WHAT YOU NEED TO DO: In the data below, find the line containing "Ru 5.397 -1.262 4.144", then set down that line and every later line up to and including the line containing "Ru 5.406 -1.03 6.7", exactly.

DATA LISTING:
Relaxed structures from a DFT study of Ca on Ru's site at the coherent twin boundary on (10-12) in Ru (P63/mmc)

They can include metastable forms and reference structures, such as a clean host or a free molecule. Learned potentials proposed many of the starting structures, and made any amorphous part.

A guest at one site (CaRu263), relaxed in r2SCAN:
264
Lattice="8.1128 -6.3332 0 8.1128 6.3332 0 0 0 34.8499" pbc="T T T"
Ru 8.113 5.846 0.422
Ru 2.687 -0.386 0.459
Ru 5.406 -0.388 0.462
Ru 8.113 -0.421 0.465
Ru 10.82 -0.388 0.462
Ru 13.538 -0.386 0.459
Ru 5.328 -4.148 0.981
Ca 8.113 -4.143 0.987
Ru 10.898 -4.148 0.981
Ru 5.4 2.194 0.974
Ru 8.113 2.177 0.978
Ru 10.826 2.194 0.974
Ru 4.049 -2.129 2.031
Ru 12.177 -2.129 2.031
Ru 6.764 4.182 2.017
Ru 9.462 4.182 2.017
Ru 6.714 -2.057 2.072
Ru 9.512 -2.057 2.072
Ru 1.394 0.405 2.61
Ru 14.831 0.405 2.61
Ru 4.049 0.459 2.566
Ru 6.767 0.483 2.567
Ru 9.458 0.483 2.567
Ru 12.176 0.459 2.566
Ru 5.429 -3.852 3.612
Ru 10.797 -3.852 3.612
Ru 5.403 2.477 3.628
Ru 8.113 2.472 3.619
Ru 10.823 2.477 3.628
Ru 8.113 -3.833 3.724
Ru 2.692 -1.268 4.125
Ru 5.397 -1.262 4.144
Ru 8.113 -1.27 4.111
Ru 10.828 -1.262 4.144
Ru 13.533 -1.268 4.125
Ru 8.113 5.067 4.119
Ru 1.354 0.728 5.217
Ru 4.051 0.727 5.205
Ru 6.758 0.725 5.2
Ru 9.468 0.725 5.2
Ru 12.175 0.727 5.205
Ru 14.872 0.728 5.217
Ru 4.061 -3.03 5.729
Ru 12.165 -3.03 5.729
Ru 6.76 3.301 5.737
Ru 9.465 3.301 5.737
Ru 6.748 -3.019 5.761
Ru 9.478 -3.019 5.761
Ru 2.706 -1.042 6.708
Ru 5.406 -1.03 6.7
Ru 8.113 -1.026 6.705
Ru 10.82 -1.03 6.7
Ru 13.519 -1.042 6.708
Ru 8.113 5.296 6.702
Ru 5.409 1.707 7.346
Ru 8.113 1.686 7.329
Ru 10.817 1.707 7.346
Ru 8.113 -4.631 7.35
Ru 2.705 1.697 7.35
Ru 13.52 1.697 7.35
Ru 1.35 -0.153 8.649
Ru 14.876 -0.153 8.649
Ru 4.056 -2.74 8.655
Ru 6.76 -2.738 8.66
Ru 9.466 -2.738 8.66
Ru 12.17 -2.74 8.655
Ru 4.061 -0.152 8.651
Ru 12.165 -0.152 8.651
Ru 6.752 -0.149 8.652
Ru 9.473 -0.149 8.652
Ru 6.762 3.592 8.657
Ru 9.464 3.592 8.657
Ru 8.113 -4.636 9.964
Ru 2.703 1.695 9.964
Ru 5.408 1.699 9.959
Ru 8.113 1.69 9.964
Ru 10.818 1.699 9.959
Ru 13.523 1.695 9.964
Ru 2.704 -1.033 10.597
Ru 5.409 -1.032 10.601
Ru 8.113 -1.028 10.596
Ru 10.817 -1.032 10.601
Ru 13.521 -1.033 10.597
Ru 8.113 5.303 10.599
Ru 4.056 -3.029 11.567
Ru 6.761 -3.028 11.568
Ru 9.465 -3.028 11.568
Ru 12.169 -3.029 11.567
Ru 6.761 3.305 11.565
Ru 9.464 3.305 11.565
Ru 1.352 0.723 12.099
Ru 4.056 0.723 12.098
Ru 6.76 0.724 12.099
Ru 9.465 0.724 12.099
Ru 12.169 0.723 12.098
Ru 14.873 0.723 12.099
Ru 2.704 -1.268 13.174
Ru 5.409 -1.267 13.175
Ru 8.113 -1.268 13.175
Ru 10.817 -1.267 13.175
Ru 13.521 -1.268 13.174
Ru 8.113 5.065 13.175
Ru 5.408 -3.858 13.67
Ru 8.113 -3.857 13.669
Ru 10.817 -3.858 13.67
Ru 5.409 2.476 13.669
Ru 8.113 2.476 13.669
Ru 10.817 2.476 13.669
Ru 1.352 0.457 14.725
Ru 4.056 0.457 14.726
Ru 6.761 0.457 14.725
Ru 9.465 0.457 14.725
Ru 12.169 0.457 14.726
Ru 14.873 0.457 14.725
Ru 4.056 -2.136 15.265
Ru 6.761 -2.136 15.266
Ru 9.465 -2.136 15.266
Ru 12.169 -2.136 15.265
Ru 6.761 4.197 15.265
Ru 9.465 4.197 15.265
Ru 5.408 -4.145 16.301
Ru 8.113 -4.145 16.302
Ru 10.817 -4.145 16.301
Ru 5.409 2.188 16.302
Ru 8.113 2.188 16.302
Ru 10.817 2.188 16.302
Ru 2.704 -0.396 16.82
Ru 5.408 -0.396 16.82
Ru 8.113 -0.396 16.82
Ru 10.817 -0.396 16.82
Ru 13.521 -0.396 16.82
Ru 8.113 5.937 16.819
Ru 4.056 -2.416 17.886
Ru 6.76 -2.416 17.886
Ru 9.465 -2.416 17.886
Ru 12.169 -2.416 17.886
Ru 6.761 3.917 17.886
Ru 9.465 3.917 17.886
Ru 6.761 -5.001 18.404
Ru 9.465 -5.001 18.404
Ru 4.056 1.333 18.404
Ru 6.76 1.332 18.404
Ru 9.465 1.332 18.404
Ru 12.169 1.333 18.404
Ru 2.704 -0.676 19.44
Ru 5.409 -0.676 19.44
Ru 8.113 -0.676 19.44
Ru 10.817 -0.676 19.44
Ru 13.521 -0.676 19.44
Ru 8.113 5.657 19.441
Ru 5.408 -3.27 19.98
Ru 8.113 -3.27 19.981
Ru 10.817 -3.27 19.98
Ru 5.409 3.063 19.981
Ru 8.113 3.064 19.98
Ru 10.817 3.063 19.981
Ru 1.352 1.045 21.037
Ru 4.057 1.045 21.037
Ru 6.76 1.045 21.036
Ru 9.465 1.045 21.036
Ru 12.169 1.045 21.037
Ru 14.874 1.045 21.037
Ru 4.056 -1.545 21.531
Ru 6.76 -1.545 21.53
Ru 9.465 -1.545 21.53
Ru 12.169 -1.545 21.531
Ru 6.761 4.788 21.531
Ru 9.465 4.788 21.531
Ru 5.409 -3.535 22.609
Ru 8.113 -3.535 22.608
Ru 10.817 -3.535 22.609
Ru 5.408 2.798 22.608
Ru 8.113 2.798 22.609
Ru 10.817 2.798 22.608
Ru 8.113 -6.117 23.138
Ru 2.705 0.217 23.137
Ru 5.409 0.216 23.139
Ru 8.113 0.217 23.136
Ru 10.817 0.216 23.139
Ru 13.521 0.217 23.137
Ru 4.057 -1.78 24.107
Ru 6.76 -1.781 24.106
Ru 9.465 -1.781 24.106
Ru 12.169 -1.78 24.107
Ru 6.76 4.554 24.106
Ru 9.465 4.554 24.106
Ru 6.761 -4.514 24.747
Ru 9.465 -4.514 24.747
Ru 4.056 1.819 24.747
Ru 6.761 1.818 24.747
Ru 9.464 1.818 24.747
Ru 12.169 1.819 24.747
Ru 5.409 -2.663 26.053
Ru 8.113 -2.66 26.053
Ru 10.816 -2.663 26.053
Ru 2.704 -0.072 26.06
Ru 5.41 -0.075 26.053
Ru 8.113 -0.066 26.066
Ru 10.816 -0.075 26.053
Ru 13.522 -0.072 26.06
Ru 5.41 3.671 26.052
Ru 8.113 3.671 26.052
Ru 10.815 3.671 26.052
Ru 8.113 6.26 26.054
Ru 6.762 -4.515 27.363
Ru 9.464 -4.515 27.363
Ru 4.058 1.82 27.363
Ru 6.761 1.818 27.36
Ru 9.464 1.818 27.36
Ru 12.167 1.82 27.363
Ru 4.056 -1.79 27.998
Ru 6.761 -1.789 28.004
Ru 9.465 -1.789 28.004
Ru 12.17 -1.79 27.998
Ru 6.762 4.541 28.001
Ru 9.464 4.541 28.001
Ru 8.113 -6.119 28.973
Ru 2.707 0.208 28.961
Ru 5.409 0.208 28.973
Ru 8.113 0.21 28.966
Ru 10.817 0.208 28.973
Ru 13.518 0.208 28.961
Ru 5.409 -3.537 29.499
Ru 8.113 -3.54 29.506
Ru 10.817 -3.537 29.499
Ru 5.41 2.787 29.502
Ru 8.113 2.801 29.514
Ru 10.815 2.787 29.502
Ru 4.056 -1.551 30.572
Ru 6.762 -1.551 30.58
Ru 9.464 -1.551 30.58
Ru 12.169 -1.551 30.572
Ru 6.76 4.781 30.58
Ru 9.466 4.781 30.58
Ru 1.353 1.036 31.052
Ru 4.059 1.038 31.074
Ru 6.758 1.037 31.07
Ru 9.468 1.037 31.07
Ru 12.166 1.038 31.074
Ru 14.873 1.036 31.052
Ru 5.403 -3.281 32.122
Ru 10.822 -3.281 32.122
Ru 5.41 3.061 32.143
Ru 8.113 3.052 32.132
Ru 10.815 3.061 32.143
Ru 8.113 -3.284 32.155
Ru 2.714 -0.698 32.661
Ru 5.408 -0.686 32.68
Ru 8.113 -0.686 32.678
Ru 10.818 -0.686 32.68
Ru 13.511 -0.698 32.661
Ru 8.113 5.66 32.683
Ru 6.72 -5.044 33.639
Ru 9.505 -5.044 33.639
Ru 4.059 1.323 33.705
Ru 6.764 1.323 33.717
Ru 9.461 1.323 33.717
Ru 12.166 1.323 33.705
Ru 4.059 -2.42 34.242
Ru 6.722 -2.369 34.192
Ru 9.503 -2.369 34.192
Ru 12.166 -2.42 34.242
Ru 6.759 3.897 34.228
Ru 9.467 3.897 34.228

A guest at one site (CaRu263), relaxed in r2SCAN:
264
Lattice="8.1128 -6.3332 0 8.1128 6.3332 0 0 0 34.8499" pbc="T T T"
Ru 2.714 -0.404 0.467
Ru 5.325 -0.399 0.46
Ca 8.113 -0.401 0.458
Ru 10.901 -0.399 0.46
Ru 13.512 -0.404 0.467
Ru 8.113 5.943 0.462
Ru 5.404 -4.157 0.978
Ru 10.822 -4.157 0.978
Ru 8.113 -4.127 0.976
Ru 5.429 2.174 0.982
Ru 10.797 2.174 0.982
Ru 8.113 2.281 1.015
Ru 4.059 -2.14 2.018
Ru 12.167 -2.14 2.018
Ru 6.756 4.217 2.038
Ru 9.469 4.217 2.038
Ru 6.72 -2.192 2.072
Ru 9.505 -2.192 2.072
Ru 1.346 0.464 2.565
Ru 4.053 0.464 2.578
Ru 6.718 0.503 2.647
Ru 9.507 0.503 2.647
Ru 12.172 0.464 2.578
Ru 14.879 0.464 2.565
Ru 5.408 -3.85 3.623
Ru 10.817 -3.85 3.623
Ru 8.113 -3.849 3.626
Ru 5.398 2.494 3.639
Ru 8.113 2.47 3.619
Ru 10.828 2.494 3.639
Ru 2.703 -1.266 4.115
Ru 5.405 -1.26 4.134
Ru 8.113 -1.253 4.099
Ru 10.82 -1.26 4.134
Ru 13.523 -1.266 4.115
Ru 8.113 5.074 4.124
Ru 1.355 0.724 5.208
Ru 4.055 0.725 5.207
Ru 6.758 0.727 5.228
Ru 9.467 0.727 5.228
Ru 12.171 0.725 5.207
Ru 14.871 0.724 5.208
Ru 4.056 -3.026 5.742
Ru 6.762 -3.026 5.735
Ru 9.464 -3.026 5.735
Ru 12.17 -3.026 5.742
Ru 6.757 3.308 5.735
Ru 9.468 3.308 5.735
Ru 2.703 -1.024 6.703
Ru 5.407 -1.038 6.708
Ru 8.113 -1.029 6.696
Ru 10.819 -1.038 6.708
Ru 13.522 -1.024 6.703
Ru 8.113 5.296 6.695
Ru 8.113 -4.628 7.344
Ru 2.703 1.7 7.34
Ru 5.405 1.707 7.35
Ru 8.113 1.696 7.337
Ru 10.821 1.707 7.35
Ru 13.523 1.7 7.34
Ru 4.058 -2.74 8.663
Ru 6.759 -2.741 8.653
Ru 9.467 -2.741 8.653
Ru 12.167 -2.74 8.663
Ru 1.35 -0.151 8.651
Ru 4.057 -0.152 8.652
Ru 6.761 -0.152 8.65
Ru 9.465 -0.152 8.65
Ru 12.169 -0.152 8.652
Ru 14.876 -0.151 8.651
Ru 6.759 3.596 8.662
Ru 9.466 3.596 8.662
Ru 8.113 -4.634 9.954
Ru 2.703 1.696 9.961
Ru 5.408 1.698 9.96
Ru 8.113 1.696 9.958
Ru 10.817 1.698 9.96
Ru 13.522 1.696 9.961
Ru 2.703 -1.032 10.597
Ru 5.409 -1.032 10.598
Ru 8.113 -1.033 10.598
Ru 10.817 -1.032 10.598
Ru 13.522 -1.032 10.597
Ru 8.113 5.3 10.598
Ru 4.057 -3.029 11.566
Ru 6.76 -3.03 11.567
Ru 9.465 -3.03 11.567
Ru 12.169 -3.029 11.566
Ru 6.761 3.303 11.566
Ru 9.464 3.303 11.566
Ru 1.351 0.723 12.097
Ru 4.057 0.722 12.098
Ru 6.761 0.722 12.098
Ru 9.464 0.722 12.098
Ru 12.169 0.722 12.098
Ru 14.874 0.723 12.097
Ru 2.704 -1.269 13.175
Ru 5.409 -1.268 13.174
Ru 8.113 -1.269 13.175
Ru 10.817 -1.268 13.174
Ru 13.521 -1.269 13.175
Ru 8.113 5.065 13.174
Ru 5.408 -3.858 13.669
Ru 8.113 -3.858 13.668
Ru 10.817 -3.858 13.669
Ru 5.408 2.475 13.668
Ru 8.113 2.475 13.669
Ru 10.817 2.475 13.668
Ru 1.352 0.456 14.725
Ru 4.056 0.456 14.725
Ru 6.761 0.456 14.725
Ru 9.465 0.456 14.725
Ru 12.169 0.456 14.725
Ru 14.873 0.456 14.725
Ru 4.056 -2.137 15.265
Ru 6.761 -2.137 15.265
Ru 9.465 -2.137 15.265
Ru 12.169 -2.137 15.265
Ru 6.76 4.196 15.265
Ru 9.465 4.196 15.265
Ru 5.409 -4.146 16.301
Ru 8.113 -4.146 16.301
Ru 10.817 -4.146 16.301
Ru 5.409 2.187 16.301
Ru 8.113 2.187 16.3
Ru 10.817 2.187 16.301
Ru 2.704 -0.398 16.82
Ru 5.408 -0.397 16.819
Ru 8.113 -0.398 16.82
Ru 10.817 -0.397 16.819
Ru 13.521 -0.398 16.82
Ru 8.113 5.936 16.819
Ru 4.057 -2.418 17.885
Ru 6.761 -2.418 17.885
Ru 9.465 -2.418 17.885
Ru 12.169 -2.418 17.885
Ru 6.761 3.915 17.885
Ru 9.465 3.915 17.885
Ru 6.761 -5.002 18.404
Ru 9.465 -5.002 18.404
Ru 4.056 1.331 18.403
Ru 6.761 1.331 18.404
Ru 9.465 1.331 18.404
Ru 12.169 1.331 18.403
Ru 2.704 -0.678 19.44
Ru 5.409 -0.678 19.44
Ru 8.113 -0.678 19.44
Ru 10.817 -0.678 19.44
Ru 13.521 -0.678 19.44
Ru 8.113 5.655 19.44
Ru 5.408 -3.271 19.98
Ru 8.113 -3.272 19.98
Ru 10.817 -3.271 19.98
Ru 5.408 3.062 19.98
Ru 8.113 3.062 19.98
Ru 10.817 3.062 19.98
Ru 1.352 1.043 21.036
Ru 4.057 1.043 21.036
Ru 6.761 1.043 21.036
Ru 9.465 1.043 21.036
Ru 12.169 1.043 21.036
Ru 14.874 1.043 21.036
Ru 4.056 -1.547 21.53
Ru 6.761 -1.547 21.53
Ru 9.465 -1.547 21.53
Ru 12.169 -1.547 21.53
Ru 6.76 4.787 21.53
Ru 9.465 4.787 21.53
Ru 5.408 -3.538 22.608
Ru 8.113 -3.537 22.607
Ru 10.817 -3.538 22.608
Ru 5.409 2.796 22.607
Ru 8.113 2.797 22.608
Ru 10.817 2.796 22.607
Ru 8.113 -6.12 23.14
Ru 2.705 0.214 23.138
Ru 5.409 0.215 23.138
Ru 8.113 0.215 23.138
Ru 10.817 0.215 23.138
Ru 13.521 0.214 23.138
Ru 4.057 -1.784 24.107
Ru 6.761 -1.782 24.107
Ru 9.465 -1.782 24.107
Ru 12.168 -1.784 24.107
Ru 6.761 4.55 24.106
Ru 9.465 4.55 24.106
Ru 6.759 -4.514 24.745
Ru 9.467 -4.514 24.745
Ru 4.056 1.82 24.744
Ru 6.761 1.82 24.746
Ru 9.465 1.82 24.746
Ru 12.169 1.82 24.744
Ru 8.113 6.259 26.044
Ru 5.409 -2.663 26.053
Ru 8.113 -2.666 26.052
Ru 10.816 -2.663 26.053
Ru 2.705 -0.072 26.058
Ru 5.409 -0.074 26.052
Ru 8.113 -0.075 26.054
Ru 10.816 -0.074 26.052
Ru 13.521 -0.072 26.058
Ru 5.409 3.672 26.054
Ru 8.113 3.672 26.054
Ru 10.817 3.672 26.054
Ru 6.76 -4.521 27.358
Ru 9.465 -4.521 27.358
Ru 4.056 1.82 27.363
Ru 6.76 1.819 27.362
Ru 9.465 1.819 27.362
Ru 12.17 1.82 27.363
Ru 4.057 -1.789 28.004
Ru 6.762 -1.784 27.996
Ru 9.464 -1.784 27.996
Ru 12.169 -1.789 28.004
Ru 6.762 4.55 28
Ru 9.464 4.55 28
Ru 8.113 -6.113 28.985
Ru 2.702 0.209 28.966
Ru 5.407 0.215 28.964
Ru 8.113 0.214 28.967
Ru 10.819 0.215 28.964
Ru 13.524 0.209 28.966
Ru 5.406 -3.54 29.507
Ru 8.113 -3.54 29.498
Ru 10.819 -3.54 29.507
Ru 5.406 2.798 29.498
Ru 8.113 2.797 29.505
Ru 10.82 2.798 29.498
Ru 6.748 -1.56 30.564
Ru 9.478 -1.56 30.564
Ru 4.059 -1.55 30.585
Ru 12.167 -1.55 30.585
Ru 6.759 4.787 30.575
Ru 9.467 4.787 30.575
Ru 1.354 1.04 31.078
Ru 4.059 1.034 31.073
Ru 6.757 1.035 31.062
Ru 9.468 1.035 31.062
Ru 12.167 1.034 31.073
Ru 14.871 1.04 31.078
Ru 5.396 -3.28 32.115
Ru 8.113 -3.268 32.143
Ru 10.83 -3.28 32.115
Ru 5.421 3.059 32.133
Ru 8.113 3.056 32.14
Ru 10.805 3.059 32.133
Ru 8.113 -0.702 32.582
Ru 2.709 -0.683 32.672
Ru 5.424 -0.686 32.692
Ru 10.801 -0.686 32.692
Ru 13.517 -0.683 32.672
Ru 8.113 5.653 32.68
Ru 6.768 -5.03 33.716
Ru 9.458 -5.03 33.716
Ru 4.06 1.324 33.72
Ru 12.166 1.324 33.72
Ru 6.72 1.378 33.671
Ru 9.506 1.378 33.671
Ru 6.72 -2.494 34.191
Ru 9.506 -2.494 34.191
Ru 4.05 -2.427 34.23
Ru 12.176 -2.427 34.23
Ru 6.764 3.927 34.247
Ru 9.462 3.927 34.247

REPLY TO THE TASK:
Ru 5.397 -1.262 4.144
Ru 8.113 -1.27 4.111
Ru 10.828 -1.262 4.144
Ru 13.533 -1.268 4.125
Ru 8.113 5.067 4.119
Ru 1.354 0.728 5.217
Ru 4.051 0.727 5.205
Ru 6.758 0.725 5.2
Ru 9.468 0.725 5.2
Ru 12.175 0.727 5.205
Ru 14.872 0.728 5.217
Ru 4.061 -3.03 5.729
Ru 12.165 -3.03 5.729
Ru 6.76 3.301 5.737
Ru 9.465 3.301 5.737
Ru 6.748 -3.019 5.761
Ru 9.478 -3.019 5.761
Ru 2.706 -1.042 6.708
Ru 5.406 -1.03 6.7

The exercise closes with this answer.